REQUIRED WORK =>
Repeat only the lines below from the one containing "First-principles data" through the one containing "Task: estimate the r²SCAN result for K3ScSi2O7", inclusive, exactly as written.

DATASET EXCERPTS =>
=== Begin Enclosure ===

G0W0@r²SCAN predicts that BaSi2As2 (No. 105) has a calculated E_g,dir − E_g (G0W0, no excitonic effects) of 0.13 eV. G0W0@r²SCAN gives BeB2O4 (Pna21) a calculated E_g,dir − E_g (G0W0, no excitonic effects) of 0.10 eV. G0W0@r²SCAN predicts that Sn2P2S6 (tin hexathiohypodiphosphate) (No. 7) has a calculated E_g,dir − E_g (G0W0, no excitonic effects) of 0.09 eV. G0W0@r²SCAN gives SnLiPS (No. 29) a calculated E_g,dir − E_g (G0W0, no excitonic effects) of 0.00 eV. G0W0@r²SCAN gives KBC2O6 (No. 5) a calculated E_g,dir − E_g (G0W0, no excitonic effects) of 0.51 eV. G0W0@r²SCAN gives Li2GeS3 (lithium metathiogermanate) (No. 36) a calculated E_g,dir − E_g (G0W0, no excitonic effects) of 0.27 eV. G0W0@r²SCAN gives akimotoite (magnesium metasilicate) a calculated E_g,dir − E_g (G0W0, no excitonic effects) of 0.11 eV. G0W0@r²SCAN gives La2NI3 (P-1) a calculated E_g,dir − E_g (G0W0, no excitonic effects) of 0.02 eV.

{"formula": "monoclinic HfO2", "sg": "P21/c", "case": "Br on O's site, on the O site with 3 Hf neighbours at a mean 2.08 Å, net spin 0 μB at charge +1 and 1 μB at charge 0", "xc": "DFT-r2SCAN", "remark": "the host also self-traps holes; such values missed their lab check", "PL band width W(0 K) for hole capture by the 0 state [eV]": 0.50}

=== End Enclosure ===
=== Begin Enclosure ===

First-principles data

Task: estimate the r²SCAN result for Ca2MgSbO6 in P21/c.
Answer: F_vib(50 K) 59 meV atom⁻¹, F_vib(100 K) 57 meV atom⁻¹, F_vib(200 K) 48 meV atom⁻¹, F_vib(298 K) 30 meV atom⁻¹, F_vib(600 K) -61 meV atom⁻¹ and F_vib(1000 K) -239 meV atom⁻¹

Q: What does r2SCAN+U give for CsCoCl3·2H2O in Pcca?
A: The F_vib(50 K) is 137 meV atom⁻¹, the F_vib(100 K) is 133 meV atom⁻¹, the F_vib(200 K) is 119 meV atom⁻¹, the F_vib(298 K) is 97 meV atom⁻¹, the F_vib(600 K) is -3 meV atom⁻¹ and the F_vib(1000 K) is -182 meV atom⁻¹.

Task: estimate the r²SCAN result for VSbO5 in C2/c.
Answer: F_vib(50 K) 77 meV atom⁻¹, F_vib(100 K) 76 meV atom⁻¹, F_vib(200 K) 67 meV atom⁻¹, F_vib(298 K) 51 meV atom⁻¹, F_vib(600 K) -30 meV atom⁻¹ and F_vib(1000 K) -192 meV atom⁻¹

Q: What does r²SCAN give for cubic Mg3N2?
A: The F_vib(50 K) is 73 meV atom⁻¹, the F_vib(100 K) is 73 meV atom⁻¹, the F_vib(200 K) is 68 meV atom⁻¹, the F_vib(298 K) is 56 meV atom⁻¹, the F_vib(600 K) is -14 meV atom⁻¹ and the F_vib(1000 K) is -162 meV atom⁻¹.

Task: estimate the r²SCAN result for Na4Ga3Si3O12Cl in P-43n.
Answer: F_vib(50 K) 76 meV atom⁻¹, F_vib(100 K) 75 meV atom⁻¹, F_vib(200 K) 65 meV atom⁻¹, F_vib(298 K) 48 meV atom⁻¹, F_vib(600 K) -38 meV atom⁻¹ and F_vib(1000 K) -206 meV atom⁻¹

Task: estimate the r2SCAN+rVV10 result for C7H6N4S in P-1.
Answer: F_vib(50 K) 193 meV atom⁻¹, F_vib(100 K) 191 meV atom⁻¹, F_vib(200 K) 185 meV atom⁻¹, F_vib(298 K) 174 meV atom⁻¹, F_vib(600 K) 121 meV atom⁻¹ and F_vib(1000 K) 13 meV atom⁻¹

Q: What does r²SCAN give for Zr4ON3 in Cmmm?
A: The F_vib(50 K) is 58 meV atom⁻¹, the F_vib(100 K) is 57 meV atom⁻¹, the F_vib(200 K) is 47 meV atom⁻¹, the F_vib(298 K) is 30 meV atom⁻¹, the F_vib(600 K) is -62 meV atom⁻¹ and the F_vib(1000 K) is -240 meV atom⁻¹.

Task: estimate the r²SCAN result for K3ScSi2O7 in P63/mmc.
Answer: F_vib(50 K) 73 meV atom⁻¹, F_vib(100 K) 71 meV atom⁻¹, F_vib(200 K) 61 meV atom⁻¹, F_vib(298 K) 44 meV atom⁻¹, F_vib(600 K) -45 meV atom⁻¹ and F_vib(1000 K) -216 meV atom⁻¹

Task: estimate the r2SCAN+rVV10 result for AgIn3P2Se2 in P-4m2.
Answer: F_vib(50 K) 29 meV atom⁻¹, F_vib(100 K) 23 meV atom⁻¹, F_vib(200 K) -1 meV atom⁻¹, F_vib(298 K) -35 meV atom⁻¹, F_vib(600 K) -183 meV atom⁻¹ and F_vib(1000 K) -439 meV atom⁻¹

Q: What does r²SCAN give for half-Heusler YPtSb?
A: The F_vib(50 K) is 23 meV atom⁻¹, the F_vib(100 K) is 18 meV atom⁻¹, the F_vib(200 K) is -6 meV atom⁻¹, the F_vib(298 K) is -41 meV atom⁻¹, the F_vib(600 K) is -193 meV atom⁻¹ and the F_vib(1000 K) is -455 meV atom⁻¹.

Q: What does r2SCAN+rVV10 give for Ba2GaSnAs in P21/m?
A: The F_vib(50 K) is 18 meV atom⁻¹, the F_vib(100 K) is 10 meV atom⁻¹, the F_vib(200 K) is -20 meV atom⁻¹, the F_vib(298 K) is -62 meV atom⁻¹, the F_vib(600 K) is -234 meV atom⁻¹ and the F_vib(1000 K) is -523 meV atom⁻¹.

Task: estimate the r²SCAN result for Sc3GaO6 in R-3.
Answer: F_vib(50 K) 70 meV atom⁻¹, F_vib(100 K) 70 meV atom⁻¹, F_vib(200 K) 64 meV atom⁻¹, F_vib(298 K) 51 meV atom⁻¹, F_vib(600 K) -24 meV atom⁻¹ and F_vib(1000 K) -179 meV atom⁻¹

=== End Enclosure ===

EXERCISE RESULT =>
First-principles data

Task: estimate the r²SCAN result for Ca2MgSbO6 in P21/c.
Answer: F_vib(50 K) 59 meV atom⁻¹, F_vib(100 K) 57 meV atom⁻¹, F_vib(200 K) 48 meV atom⁻¹, F_vib(298 K) 30 meV atom⁻¹, F_vib(600 K) -61 meV atom⁻¹ and F_vib(1000 K) -239 meV atom⁻¹

Q: What does r2SCAN+U give for CsCoCl3·2H2O in Pcca?
A: The F_vib(50 K) is 137 meV atom⁻¹, the F_vib(100 K) is 133 meV atom⁻¹, the F_vib(200 K) is 119 meV atom⁻¹, the F_vib(298 K) is 97 meV atom⁻¹, the F_vib(600 K) is -3 meV atom⁻¹ and the F_vib(1000 K) is -182 meV atom⁻¹.

Task: estimate the r²SCAN result for VSbO5 in C2/c.
Answer: F_vib(50 K) 77 meV atom⁻¹, F_vib(100 K) 76 meV atom⁻¹, F_vib(200 K) 67 meV atom⁻¹, F_vib(298 K) 51 meV atom⁻¹, F_vib(600 K) -30 meV atom⁻¹ and F_vib(1000 K) -192 meV atom⁻¹

Q: What does r²SCAN give for cubic Mg3N2?
A: The F_vib(50 K) is 73 meV atom⁻¹, the F_vib(100 K) is 73 meV atom⁻¹, the F_vib(200 K) is 68 meV atom⁻¹, the F_vib(298 K) is 56 meV atom⁻¹, the F_vib(600 K) is -14 meV atom⁻¹ and the F_vib(1000 K) is -162 meV atom⁻¹.

Task: estimate the r²SCAN result for Na4Ga3Si3O12Cl in P-43n.
Answer: F_vib(50 K) 76 meV atom⁻¹, F_vib(100 K) 75 meV atom⁻¹, F_vib(200 K) 65 meV atom⁻¹, F_vib(298 K) 48 meV atom⁻¹, F_vib(600 K) -38 meV atom⁻¹ and F_vib(1000 K) -206 meV atom⁻¹

Task: estimate the r2SCAN+rVV10 result for C7H6N4S in P-1.
Answer: F_vib(50 K) 193 meV atom⁻¹, F_vib(100 K) 191 meV atom⁻¹, F_vib(200 K) 185 meV atom⁻¹, F_vib(298 K) 174 meV atom⁻¹, F_vib(600 K) 121 meV atom⁻¹ and F_vib(1000 K) 13 meV atom⁻¹

Q: What does r²SCAN give for Zr4ON3 in Cmmm?
A: The F_vib(50 K) is 58 meV atom⁻¹, the F_vib(100 K) is 57 meV atom⁻¹, the F_vib(200 K) is 47 meV atom⁻¹, the F_vib(298 K) is 30 meV atom⁻¹, the F_vib(600 K) is -62 meV atom⁻¹ and the F_vib(1000 K) is -240 meV atom⁻¹.

Task: estimate the r²SCAN result for K3ScSi2O7 in P63/mmc.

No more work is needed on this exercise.